■ **YOUR GOAL**
Every single entry below should be reproduced verbatim.

##### EXTRACTED INFORMATION

Calculated properties

YFeSi₂ (Cmcm) was studied in r2SCAN, where its incompressibility equals 117 GPa.
InAsO₃ (Pnma) was studied in r2SCAN, where its incompressibility equals 125 GPa.
Within r2SCAN, SrPt₅Si₁₂ (C2/m) is found to have an incompressibility of 144 GPa.
Within r2SCAN+rVV10, Nd₂Ag₂InSn (P3m1) is found to have an incompressibility of 71 GPa.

##########

■ **RESPONSE AREA**
Calculated properties

YFeSi₂ (Cmcm) was studied in r2SCAN, where its incompressibility equals 117 GPa.
InAsO₃ (Pnma) was studied in r2SCAN, where its incompressibility equals 125 GPa.
Within r2SCAN, SrPt₅Si₁₂ (C2/m) is found to have an incompressibility of 144 GPa.
Within r2SCAN+rVV10, Nd₂Ag₂InSn (P3m1) is found to have an incompressibility of 71 GPa.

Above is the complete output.